→ TRY IT:
Copy out exactly the stretch of the listing below that begins at the line containing "With ML-r2SCAN+rVV10, we obtain for amorphous Ge-Zr-Te-Se" and ends at the line containing "Calculations on amorphous SiN₀.₈₁₈", and copy nothing outside it.

→ RECORDS PROVIDED:
════
Approximate values from a learned model for materials that may not exist (not first-principles results)

Calculations on amorphous tantalum titanium aluminum oxide (Ti/(Ta+Ti+Al) = 0.3, Al/(Ta+Ti+Al) = 0.25) with ML-r2SCAN+rVV10 (remark: a learned potential made the glass) yield a formation energy of -3.14 eV/atom.
With ML-r2SCAN+rVV10, we obtain for amorphous niobium zirconium oxide (Zr/(Nb+Zr) = 0.5) (remark: a learned potential made the glass) a formation energy of -3.23 eV/atom.
With ML-r2SCAN+rVV10, we obtain for amorphous Ge-Zr-Te-Se (29 at.% Zr, 18 at.% Te and 3 at.% Se, balance Ge) (remark: a learned potential made the glass) a formation energy of -0.35 eV/atom.
With ML-r2SCAN+rVV10, we obtain for amorphous Ga33In29Si21Zn17 oxide (remark: a learned potential made the glass) a formation energy of -2.11 eV/atom.
With ML-r2SCAN+rVV10, we obtain for amorphous lanthanum aluminum niobium oxide (Al/(La+Al+Nb) = 0.31, Nb/(La+Al+Nb) = 0.18) (remark: a learned potential made the glass) a formation energy of -3.46 eV/atom.
With ML-r2SCAN+rVV10, we obtain for amorphous B67Si26Sr7 oxide (remark: a learned potential made the glass) a formation energy of -2.71 eV/atom.
Calculations on amorphous hafnium yttrium titanium oxide (Hf₀.₈₂Y₀.₁₂Ti₀.₀₆O₁.₉₄) with ML-r2SCAN+rVV10 (remark: a learned potential made the glass) yield a formation energy of -3.74 eV/atom.
With ML-r2SCAN+rVV10, we obtain for amorphous Si82Fe18 oxide (remark: a learned potential made the glass) a formation energy of -2.86 eV/atom.
Calculations on amorphous Sb62Ge4Zr34 with ML-r2SCAN+rVV10 (remark: a learned potential made the glass) yield a formation energy of -0.35 eV/atom.
Calculations on amorphous SiN₀.₈₁₈ (density 2.854 g/cm³) with ML-r2SCAN+rVV10 (remark: a learned potential made the glass) yield a formation energy of -0.72 eV/atom.
Calculations on amorphous hafnium scandium silicon oxide (Sc/(Hf+Sc+Si) = 0.35, Si/(Hf+Sc+Si) = 0.2) with ML-r2SCAN+rVV10 (remark: a learned potential made the glass) yield a formation energy of -3.59 eV/atom.
Calculations on amorphous Ni-B (22 at.% B, balance Ni) with ML-r²SCAN (remark: a learned potential made the glass) yield a formation energy of -0.07 eV/atom.
With ML-r²SCAN, we obtain for amorphous Mo-Ta-Zr (31 at.% Ta and 22 at.% Zr, balance Mo) (remark: a learned potential made the glass) a formation energy of 0.19 eV/atom.
Calculations on amorphous Fe-B-Zr (8 at.% B and 4 at.% Zr, balance Fe) with ML-r²SCAN (remark: a learned potential made the glass) yield a formation energy of 0.08 eV/atom.
Calculations on amorphous Ge-Se-As-Te (25 at.% Se, 17 at.% As and 12 at.% Te, balance Ge) with ML-r2SCAN+rVV10 (remark: a learned potential made the glass) yield a formation energy of 0.00 eV/atom.
With ML-r2SCAN+rVV10, we obtain for amorphous Si57Al23B20 oxide (remark: a learned potential made the glass) a formation energy of -2.91 eV/atom.
Calculations on amorphous lead strontium hafnium tantalum oxide (Sr/(Pb+Sr+Hf+Ta) = 0.27, Hf/(Pb+Sr+Hf+Ta) = 0.23, Ta/(Pb+Sr+Hf+Ta) = 0.07) with ML-r2SCAN+rVV10 (remark: a learned potential made the glass) yield a formation energy of -2.64 eV/atom.
With ML-r²SCAN, we obtain for amorphous W-Hf (37 at.% Hf, balance W) (remark: a learned potential made the glass) a formation energy of 0.26 eV/atom.
With ML-r²SCAN, we obtain for amorphous Co-Y-P (17 at.% Y and 11 at.% P, balance Co) (remark: a learned potential made the glass) a formation energy of -0.17 eV/atom.
With ML-r2SCAN+rVV10, we obtain for amorphous Si96Al4 oxynitride with 35% N (remark: a learned potential made the glass) a formation energy of -2.19 eV/atom.
Calculations on amorphous SiC₀.₃₁₆ (density 2.435 g/cm³) with ML-r2SCAN+rVV10 (remark: a learned potential made the glass) yield a formation energy of 0.27 eV/atom.
With ML-r²SCAN, we obtain for amorphous Si-Zr-Sr (7 at.% Zr and 6 at.% Sr, balance Si) (remark: a learned potential made the glass) a formation energy of 0.12 eV/atom.
With ML-r2SCAN+rVV10, we obtain for amorphous B45Hf36Y19 oxynitride with 55% N (remark: a learned potential made the glass) a formation energy of -2.22 eV/atom.
With ML-r²SCAN, we obtain for amorphous Co-Al-B (26 at.% Al and 14 at.% B, balance Co) (remark: a learned potential made the glass) a formation energy of -0.12 eV/atom.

Within ML-DD-RSH-CAM, Zr on Er's site in ErCuS2 [Pnma] (remark: further charges may be stable; 4f levels left out) is found to have a transition level above valence band (0/-1) of 2.9 eV. Germanium-site scandium in Ti₉Hf₆Si₂Ge₃O₄₀ [P2/m] was studied in ML-r2SCAN with HSE06 band edges (remark: further charges may be stable), where its transition level above valence band (0/-1) equals 0.8 eV. Magnesium-site gold in Cd₂Mg₂TeSe₃ [C2] was studied in ML-r2SCAN+rVV10 with HSE06 band edges (remark: further charges may be stable), where its transition level above valence band (0/-1) equals 1.1 eV. Within ML-r2SCAN with HSE06 band edges, barium-site sodium in BaB₂F₈ [C2/m] (remark: further charges may be stable) is found to have a transition level above valence band (0/-1) of 2.8 eV. Barium on the yttrium site in YSrBaSbO₆ [P222] was studied in ML-r2SCAN with HSE06 band edges (remark: further charges may be stable), where its transition level above valence band (0/-1) equals 1.2 eV. Within ML-r2SCAN+rVV10 with HSE06 band edges, hydrogen in an interstitial position in Cu₂SiTe₃ [Cc] (remark: further charges may be stable) is found to have a transition level above valence band (0/-1) of 0.1 eV. Within ML-HSE, indium-site magnesium in In₂SrSe₄ [Fddd] (remark: further charges may be stable) is found to have a transition level above valence band (0/-1) of 0.4 eV. A calcium monovacancy in MoMgCaBaO₆ [R3] was studied in ML-HSE (remark: further charges may be stable), where its transition level above valence band (0/-1) equals 1.2 eV. Within ML-r2SCAN with HSE06 band edges, oxygen-site nitrogen in Li₄GeO₄ [P1̄] (remark: further charges may be stable) is found to have a transition level above valence band (0/-1) of 3.2 eV. A selenium monovacancy in Al₂Ag₂SeS₃ [C2] was studied in ML-r2SCAN with HSE06 band edges (remark: further charges may be stable), where its transition level above valence band (0/-1) equals 2.4 eV. Bismuth-site lead in BiI₃ [R3̄] was studied in ML-HSE (remark: further charges may be stable), where its transition level above valence band (0/-1) equals 0.6 eV. Within ML-r2SCAN with HSE06 band edges, arsenic on the sulfur site in MnGeAsS [R3m] (remark: further charges may be stable) is found to have a transition level above valence band (0/-1) of 0.2 eV. Within ML-DD-RSH-CAM, boron-site silicon in InBO₃ [R3̄c] (remark: further charges may be stable) is found to have a transition level above valence band (0/-1) of 6.2 eV. Within ML-r2SCAN with HSE06 band edges, arsenic-site carbon in MgSiAs₂ [I4̄2d] (remark: further charges may be stable) is found to have a transition level above valence band (0/-1) of 0.1 eV. Within ML-HSE, cadmium-site lithium in ZnCdTe₂ [Cm] (remark: further charges may be stable) is found to have a transition level above valence band (0/-1) of 0.0 eV. A zinc monovacancy in ZnRhKH₆ [P312] was studied in ML-HSE (remark: further charges may be stable), where its transition level above valence band (0/-1) equals 1.7 eV. Within ML-r2SCAN with HSE06 band edges, nitrogen-site carbon in GaSr₂GeN [P2₁/m] (remark: further charges may be stable) is found to have a transition level above valence band (0/-1) of 0.2 eV. Within ML-r2SCAN+rVV10 with HSE06 band edges, indium-site tin in InBa₃Se₄Br [I4/mcm] (remark: further charges may be stable) is found to have a transition level above valence band (0/-1) of 2.3 eV. Strontium-site lanthanum in SrKF₃ [Pnma] was studied in ML-r2SCAN with HSE06 band edges (remark: further charges may be stable), where its transition level above valence band (0/-1) equals 8.5 eV. Phosphorus-site boron in BaP₁₀ [Cmc2₁] was studied in ML-DD-RSH-CAM (remark: further charges may be stable), where its transition level above valence band (0/-1) equals 1.1 eV. C on P's site in CdP2 [I4/m] was studied in ML-DD-RSH-CAM (remark: further charges may be stable), where its transition level above valence band (0/-1) equals 0.6 eV. Within ML-r2SCAN+rVV10 with HSE06 band edges, sulfur-site fluorine in Be₃MgS₄ [P4̄3m] (remark: further charges may be stable) is found to have a transition level above valence band (0/-1) of 3.8 eV. Within ML-r2SCAN+rVV10 with HSE06 band edges, arsenic on the tellurium site in BiZnAsTe [R3m] (remark: further charges may be stable) is found to have a transition level above valence band (0/-1) of 0.0 eV. Within ML-r2SCAN with HSE06 band edges, nitrogen-site carbon in Ge₂ON₂ [Cmc2₁] (remark: further charges may be stable) is found to have a transition level above valence band (0/-1) of 2.6 eV.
════
→ WRITTEN SOLUTION:
With ML-r2SCAN+rVV10, we obtain for amorphous Ge-Zr-Te-Se (29 at.% Zr, 18 at.% Te and 3 at.% Se, balance Ge) (remark: a learned potential made the glass) a formation energy of -0.35 eV/atom.
With ML-r2SCAN+rVV10, we obtain for amorphous Ga33In29Si21Zn17 oxide (remark: a learned potential made the glass) a formation energy of -2.11 eV/atom.
With ML-r2SCAN+rVV10, we obtain for amorphous lanthanum aluminum niobium oxide (Al/(La+Al+Nb) = 0.31, Nb/(La+Al+Nb) = 0.18) (remark: a learned potential made the glass) a formation energy of -3.46 eV/atom.
With ML-r2SCAN+rVV10, we obtain for amorphous B67Si26Sr7 oxide (remark: a learned potential made the glass) a formation energy of -2.71 eV/atom.
Calculations on amorphous hafnium yttrium titanium oxide (Hf₀.₈₂Y₀.₁₂Ti₀.₀₆O₁.₉₄) with ML-r2SCAN+rVV10 (remark: a learned potential made the glass) yield a formation energy of -3.74 eV/atom.
With ML-r2SCAN+rVV10, we obtain for amorphous Si82Fe18 oxide (remark: a learned potential made the glass) a formation energy of -2.86 eV/atom.
Calculations on amorphous Sb62Ge4Zr34 with ML-r2SCAN+rVV10 (remark: a learned potential made the glass) yield a formation energy of -0.35 eV/atom.
Calculations on amorphous SiN₀.₈₁₈ (density 2.854 g/cm³) with ML-r2SCAN+rVV10 (remark: a learned potential made the glass) yield a formation energy of -0.72 eV/atom.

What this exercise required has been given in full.